### Directions for this task
Write out all the data again, exactly.

(Dataset entries)
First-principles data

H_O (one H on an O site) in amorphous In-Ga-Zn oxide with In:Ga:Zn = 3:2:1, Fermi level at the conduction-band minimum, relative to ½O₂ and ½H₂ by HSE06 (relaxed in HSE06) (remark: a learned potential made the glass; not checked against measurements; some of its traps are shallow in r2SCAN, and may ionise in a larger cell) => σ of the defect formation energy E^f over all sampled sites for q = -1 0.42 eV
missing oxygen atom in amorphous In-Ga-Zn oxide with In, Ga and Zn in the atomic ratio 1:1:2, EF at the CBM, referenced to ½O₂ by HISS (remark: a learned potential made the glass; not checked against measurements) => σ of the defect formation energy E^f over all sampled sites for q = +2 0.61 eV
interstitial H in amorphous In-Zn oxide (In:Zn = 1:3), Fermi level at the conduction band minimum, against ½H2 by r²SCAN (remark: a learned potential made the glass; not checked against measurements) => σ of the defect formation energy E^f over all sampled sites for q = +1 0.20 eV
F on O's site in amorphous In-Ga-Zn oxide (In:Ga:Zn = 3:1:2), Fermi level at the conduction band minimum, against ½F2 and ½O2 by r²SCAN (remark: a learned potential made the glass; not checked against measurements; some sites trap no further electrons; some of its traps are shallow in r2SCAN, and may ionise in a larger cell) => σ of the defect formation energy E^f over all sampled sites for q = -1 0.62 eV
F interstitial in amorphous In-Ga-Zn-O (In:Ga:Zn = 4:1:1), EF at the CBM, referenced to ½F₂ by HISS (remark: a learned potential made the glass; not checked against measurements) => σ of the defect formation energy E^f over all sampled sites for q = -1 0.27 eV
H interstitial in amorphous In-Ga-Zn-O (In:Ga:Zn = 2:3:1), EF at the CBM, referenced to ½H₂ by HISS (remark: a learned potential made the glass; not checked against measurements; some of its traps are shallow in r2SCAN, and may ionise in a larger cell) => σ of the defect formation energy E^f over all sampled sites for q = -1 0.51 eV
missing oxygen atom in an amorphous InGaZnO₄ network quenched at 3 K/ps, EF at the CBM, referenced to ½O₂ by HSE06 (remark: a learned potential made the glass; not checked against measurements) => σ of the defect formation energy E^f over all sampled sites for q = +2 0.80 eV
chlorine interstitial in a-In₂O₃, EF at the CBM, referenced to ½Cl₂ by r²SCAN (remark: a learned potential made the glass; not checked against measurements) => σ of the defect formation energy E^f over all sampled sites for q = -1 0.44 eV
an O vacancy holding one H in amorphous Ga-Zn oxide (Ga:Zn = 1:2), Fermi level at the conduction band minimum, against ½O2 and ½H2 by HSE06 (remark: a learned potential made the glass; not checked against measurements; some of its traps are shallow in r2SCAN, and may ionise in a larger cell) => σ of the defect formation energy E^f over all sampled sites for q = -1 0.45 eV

### Task output
First-principles data

H_O (one H on an O site) in amorphous In-Ga-Zn oxide with In:Ga:Zn = 3:2:1, Fermi level at the conduction-band minimum, relative to ½O₂ and ½H₂ by HSE06 (relaxed in HSE06) (remark: a learned potential made the glass; not checked against measurements; some of its traps are shallow in r2SCAN, and may ionise in a larger cell) => σ of the defect formation energy E^f over all sampled sites for q = -1 0.42 eV
missing oxygen atom in amorphous In-Ga-Zn oxide with In, Ga and Zn in the atomic ratio 1:1:2, EF at the CBM, referenced to ½O₂ by HISS (remark: a learned potential made the glass; not checked against measurements) => σ of the defect formation energy E^f over all sampled sites for q = +2 0.61 eV
interstitial H in amorphous In-Zn oxide (In:Zn = 1:3), Fermi level at the conduction band minimum, against ½H2 by r²SCAN (remark: a learned potential made the glass; not checked against measurements) => σ of the defect formation energy E^f over all sampled sites for q = +1 0.20 eV
F on O's site in amorphous In-Ga-Zn oxide (In:Ga:Zn = 3:1:2), Fermi level at the conduction band minimum, against ½F2 and ½O2 by r²SCAN (remark: a learned potential made the glass; not checked against measurements; some sites trap no further electrons; some of its traps are shallow in r2SCAN, and may ionise in a larger cell) => σ of the defect formation energy E^f over all sampled sites for q = -1 0.62 eV
F interstitial in amorphous In-Ga-Zn-O (In:Ga:Zn = 4:1:1), EF at the CBM, referenced to ½F₂ by HISS (remark: a learned potential made the glass; not checked against measurements) => σ of the defect formation energy E^f over all sampled sites for q = -1 0.27 eV
H interstitial in amorphous In-Ga-Zn-O (In:Ga:Zn = 2:3:1), EF at the CBM, referenced to ½H₂ by HISS (remark: a learned potential made the glass; not checked against measurements; some of its traps are shallow in r2SCAN, and may ionise in a larger cell) => σ of the defect formation energy E^f over all sampled sites for q = -1 0.51 eV
missing oxygen atom in an amorphous InGaZnO₄ network quenched at 3 K/ps, EF at the CBM, referenced to ½O₂ by HSE06 (remark: a learned potential made the glass; not checked against measurements) => σ of the defect formation energy E^f over all sampled sites for q = +2 0.80 eV
chlorine interstitial in a-In₂O₃, EF at the CBM, referenced to ½Cl₂ by r²SCAN (remark: a learned potential made the glass; not checked against measurements) => σ of the defect formation energy E^f over all sampled sites for q = -1 0.44 eV
an O vacancy holding one H in amorphous Ga-Zn oxide (Ga:Zn = 1:2), Fermi level at the conduction band minimum, against ½O2 and ½H2 by HSE06 (remark: a learned potential made the glass; not checked against measurements; some of its traps are shallow in r2SCAN, and may ionise in a larger cell) => σ of the defect formation energy E^f over all sampled sites for q = -1 0.45 eV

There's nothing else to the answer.